Goal of the exercise: Please copy the leading lines of the entries below exactly, concluding with the line in which "Rh(111) on MgF2(100)" occurs.

Given data:

=== Begin Enclosure ===

compound; symmetry; case; method; remark; result
Al2O3–CaO glass (40.8 mol% Al2O3, 59.2 mol% CaO); -; -; ML-r²SCAN with HSE06's shift; "a learned potential made the glass; this method failed a lab check"; predicted optical band gap (Tauc) 5.34 eV
Ir(100)–BiOI monolayer interface; -; -; ML-r²SCAN+rVV10 with HSE06 band edges; this method failed a lab check; electron Schottky barrier -0.34 eV
P; R-3m, #166; dilute Hf solute; ML-r²SCAN+rVV10; -; heat of solution ΔH_sol from the pure element -0.61 eV
As16Te23S61 glass (at.%); -; -; ML-r²SCAN+D3; a learned potential made the glass; predicted E_gap (excl. tail states) 1.53 eV
Fd-3m ZnAl2O4(110) on P-3m1 Ho2O2Se(0001), fit 2; -; -; ML-r²SCAN+rVV10 with HSE06 band edges; 4f levels left out; barrier height for holes going from the film to the substrate -2.64 eV
pyrochlore Gd2Ti2O7 (110); -; -; an ML model of the study of adsorption in HSE06 (starting from r²SCAN's structures); -; HSE06 adsorption energy of OH 1.33 eV
K3LiSn4F12; Fddd; -; ML-DFT (r2SCAN); -; hole effective mass 3.18 m_e
GdAlO3(001) [Pnma]/ThNiSn(110) [F-43m]; -; -; ML-r²SCAN+rVV10 with HSE06 band edges; 4f levels left out; barrier height for holes going from the film to the substrate -3.97 eV
LiAlB4C4 (11-3); P2_1/c, #14; -; ML-DFT (r2SCAN); -; surface energy per unit area 1.72 J m⁻²
Rh(111) on MgF2(100) (rutile structure); -; -; ML-r²SCAN+rVV10 with HSE06 band edges; -; electron Schottky barrier 3.15 eV
AgCd2GaS4(100) [Pmn2_1]/SrGd2O4(001) [Pnma]; -; -; ML-r²SCAN+rVV10 with HSE06 band edges; 4f levels left out; barrier height for holes going from the film to the substrate 0.85 eV
P4Se96 glass (at.%); -; -; ML-DFT (r2SCAN); a learned potential made the glass; static dielectric constant 8.3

=== End Enclosure ===

Exercise output:
compound; symmetry; case; method; remark; result
Al2O3–CaO glass (40.8 mol% Al2O3, 59.2 mol% CaO); -; -; ML-r²SCAN with HSE06's shift; "a learned potential made the glass; this method failed a lab check"; predicted optical band gap (Tauc) 5.34 eV
Ir(100)–BiOI monolayer interface; -; -; ML-r²SCAN+rVV10 with HSE06 band edges; this method failed a lab check; electron Schottky barrier -0.34 eV
P; R-3m, #166; dilute Hf solute; ML-r²SCAN+rVV10; -; heat of solution ΔH_sol from the pure element -0.61 eV
As16Te23S61 glass (at.%); -; -; ML-r²SCAN+D3; a learned potential made the glass; predicted E_gap (excl. tail states) 1.53 eV
Fd-3m ZnAl2O4(110) on P-3m1 Ho2O2Se(0001), fit 2; -; -; ML-r²SCAN+rVV10 with HSE06 band edges; 4f levels left out; barrier height for holes going from the film to the substrate -2.64 eV
pyrochlore Gd2Ti2O7 (110); -; -; an ML model of the study of adsorption in HSE06 (starting from r²SCAN's structures); -; HSE06 adsorption energy of OH 1.33 eV
K3LiSn4F12; Fddd; -; ML-DFT (r2SCAN); -; hole effective mass 3.18 m_e
GdAlO3(001) [Pnma]/ThNiSn(110) [F-43m]; -; -; ML-r²SCAN+rVV10 with HSE06 band edges; 4f levels left out; barrier height for holes going from the film to the substrate -3.97 eV
LiAlB4C4 (11-3); P2_1/c, #14; -; ML-DFT (r2SCAN); -; surface energy per unit area 1.72 J m⁻²
Rh(111) on MgF2(100) (rutile structure); -; -; ML-r²SCAN+rVV10 with HSE06 band edges; -; electron Schottky barrier 3.15 eV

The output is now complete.